Work order
What you return must be an exact copy of the lines in the listing below between the line holding "PET-OMat-S (machine-learned potential)" and the line holding "optB88-vdW gives AgZn2Zr", inclusive, and nothing more.

==== Data excerpts

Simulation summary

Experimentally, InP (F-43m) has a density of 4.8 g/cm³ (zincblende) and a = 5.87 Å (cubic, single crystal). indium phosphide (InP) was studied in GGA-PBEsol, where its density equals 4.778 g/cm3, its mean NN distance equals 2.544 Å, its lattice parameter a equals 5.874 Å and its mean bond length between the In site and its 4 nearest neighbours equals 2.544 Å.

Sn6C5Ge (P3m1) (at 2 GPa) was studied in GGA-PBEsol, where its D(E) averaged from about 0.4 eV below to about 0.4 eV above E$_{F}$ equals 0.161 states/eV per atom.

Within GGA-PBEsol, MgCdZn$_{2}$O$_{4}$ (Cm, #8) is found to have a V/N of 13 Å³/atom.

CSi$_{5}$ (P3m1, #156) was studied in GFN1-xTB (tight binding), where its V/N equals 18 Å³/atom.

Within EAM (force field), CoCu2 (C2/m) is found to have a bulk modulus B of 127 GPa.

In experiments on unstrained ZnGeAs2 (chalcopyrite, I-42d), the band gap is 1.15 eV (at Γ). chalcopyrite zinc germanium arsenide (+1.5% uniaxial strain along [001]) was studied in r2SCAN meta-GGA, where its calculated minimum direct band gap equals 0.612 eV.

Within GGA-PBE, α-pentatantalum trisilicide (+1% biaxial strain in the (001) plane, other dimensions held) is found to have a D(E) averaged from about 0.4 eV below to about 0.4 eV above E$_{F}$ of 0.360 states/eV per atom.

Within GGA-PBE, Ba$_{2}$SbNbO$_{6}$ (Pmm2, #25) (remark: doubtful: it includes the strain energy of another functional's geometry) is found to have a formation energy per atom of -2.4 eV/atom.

========
==== Data excerpts

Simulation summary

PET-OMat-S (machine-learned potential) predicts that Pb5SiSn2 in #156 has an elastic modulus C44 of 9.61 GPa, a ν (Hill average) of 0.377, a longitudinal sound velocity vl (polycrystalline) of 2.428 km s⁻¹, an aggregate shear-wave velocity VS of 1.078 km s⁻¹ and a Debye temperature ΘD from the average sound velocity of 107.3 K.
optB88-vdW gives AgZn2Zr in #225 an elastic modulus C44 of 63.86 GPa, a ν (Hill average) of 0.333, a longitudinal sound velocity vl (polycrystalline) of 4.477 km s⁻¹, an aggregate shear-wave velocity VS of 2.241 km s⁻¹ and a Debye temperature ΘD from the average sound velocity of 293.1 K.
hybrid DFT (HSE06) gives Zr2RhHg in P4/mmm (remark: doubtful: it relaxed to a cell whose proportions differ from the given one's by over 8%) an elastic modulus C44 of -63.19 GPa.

========
==== Data excerpts

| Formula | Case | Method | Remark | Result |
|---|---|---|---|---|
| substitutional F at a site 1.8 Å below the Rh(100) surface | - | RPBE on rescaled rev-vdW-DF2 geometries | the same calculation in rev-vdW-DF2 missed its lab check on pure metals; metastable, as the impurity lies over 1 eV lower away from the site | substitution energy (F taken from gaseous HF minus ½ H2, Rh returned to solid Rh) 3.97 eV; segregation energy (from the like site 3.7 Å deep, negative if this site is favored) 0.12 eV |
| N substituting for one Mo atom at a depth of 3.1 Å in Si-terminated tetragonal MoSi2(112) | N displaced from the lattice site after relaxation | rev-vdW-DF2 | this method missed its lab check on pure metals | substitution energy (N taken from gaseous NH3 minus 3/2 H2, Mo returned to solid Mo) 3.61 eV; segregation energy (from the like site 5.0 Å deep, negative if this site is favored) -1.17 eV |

========

Expected answer
PET-OMat-S (machine-learned potential) predicts that Pb5SiSn2 in #156 has an elastic modulus C44 of 9.61 GPa, a ν (Hill average) of 0.377, a longitudinal sound velocity vl (polycrystalline) of 2.428 km s⁻¹, an aggregate shear-wave velocity VS of 1.078 km s⁻¹ and a Debye temperature ΘD from the average sound velocity of 107.3 K.
optB88-vdW gives AgZn2Zr in #225 an elastic modulus C44 of 63.86 GPa, a ν (Hill average) of 0.333, a longitudinal sound velocity vl (polycrystalline) of 4.477 km s⁻¹, an aggregate shear-wave velocity VS of 2.241 km s⁻¹ and a Debye temperature ΘD from the average sound velocity of 293.1 K.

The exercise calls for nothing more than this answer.